[YOUR INSTRUCTIONS] Of all the lines below, output only those starting at the one with "Si -2.785 -5.569 4.172" and ending at the one with "Ge -6.929 -18.119 8.281", both ends included, exactly as written.

[DATA FOR ANALYSIS]
Relaxed point defects in GeSi (P21)

Each is one defect in a periodic cell, named by the atoms that it adds and removes. Nearby atoms may have rearranged, and its site needn't be the most stable one. Unless it was free, the lattice is the bulk crystal's, which may come from another functional.

One Si vacancy (Ge32Si31, charge +1, atomic moments summing to 0.5 μB), loosely relaxed in r2SCAN:
63
Lattice="0 -11.0999 0 -0.0043 -5.55 11.0985 -11.0992 -5.55 -0.0034" pbc="T T T"
Ge -9.706 -12.574 0.002
Si -6.925 -9.735 -0.002
Si -5.601 -11.185 1.325
Ge -2.847 -8.338 1.334
Ge -2.85 -2.794 1.331
Ge -11.076 -16.643 1.361
Si -8.33 -13.966 1.392
Ge -11.097 -11.114 1.377
Si -8.279 -8.358 1.352
Si -5.584 -5.641 1.354
Si -6.95 -12.561 2.697
Ge -4.228 -9.785 2.746
Si -9.703 -9.713 2.706
Si -6.937 -6.999 2.732
Si -9.712 -15.291 2.764
Ge -1.416 -12.55 2.773
Ge -1.43 -6.968 2.774
Ge -4.219 -4.236 2.765
Ge -8.349 -16.734 4.149
Si -5.603 -13.894 4.107
Ge -8.347 -11.162 4.091
Si -5.588 -8.34 4.11
Si -2.802 -11.11 4.154
Ge -11.083 -8.404 4.168
Ge -0.013 -8.399 4.168
Si -2.785 -5.569 4.172
Ge -6.937 -15.276 5.547
Si -9.746 -12.537 5.512
Ge -4.211 -12.545 5.523
Si -1.432 -9.785 5.519
Ge -6.938 -9.733 5.518
Ge -4.203 -6.964 5.514
Si -1.414 -4.231 5.527
Si -9.715 -18.143 5.577
Si -5.557 -16.667 6.94
Ge -2.791 -13.954 6.947
Si -8.375 -13.855 6.891
Ge -0.047 -11.192 6.898
Si -5.576 -11.101 6.949
Si -8.334 -8.417 6.942
Ge -2.799 -8.403 6.935
Ge -0.017 -5.613 6.92
Ge -6.929 -18.119 8.281
Ge -9.742 -15.282 8.252
Si -4.236 -15.302 8.322
Si -1.413 -12.553 8.315
Ge -7.038 -12.463 8.325
Si -4.193 -9.789 8.32
Si -1.471 -6.945 8.286
Ge -9.549 -9.972 8.402
Ge -11.077 -19.529 9.658
Ge -8.315 -16.674 9.7
Si -2.874 -16.716 9.662
Si -5.598 -13.897 9.718
Si -2.816 -11.183 9.662
Si -5.571 -8.432 9.688
Ge -0.022 -8.281 9.651
Si -4.254 -18.079 11.028
Ge -1.46 -15.331 11.037
Si -4.225 -12.502 11.04
Ge -9.614 -12.443 11.008
Ge -7.032 -9.868 11.034
Ge -1.433 -9.765 11.044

[EXERCISE OUTPUT]
Si -2.785 -5.569 4.172
Ge -6.937 -15.276 5.547
Si -9.746 -12.537 5.512
Ge -4.211 -12.545 5.523
Si -1.432 -9.785 5.519
Ge -6.938 -9.733 5.518
Ge -4.203 -6.964 5.514
Si -1.414 -4.231 5.527
Si -9.715 -18.143 5.577
Si -5.557 -16.667 6.94
Ge -2.791 -13.954 6.947
Si -8.375 -13.855 6.891
Ge -0.047 -11.192 6.898
Si -5.576 -11.101 6.949
Si -8.334 -8.417 6.942
Ge -2.799 -8.403 6.935
Ge -0.017 -5.613 6.92
Ge -6.929 -18.119 8.281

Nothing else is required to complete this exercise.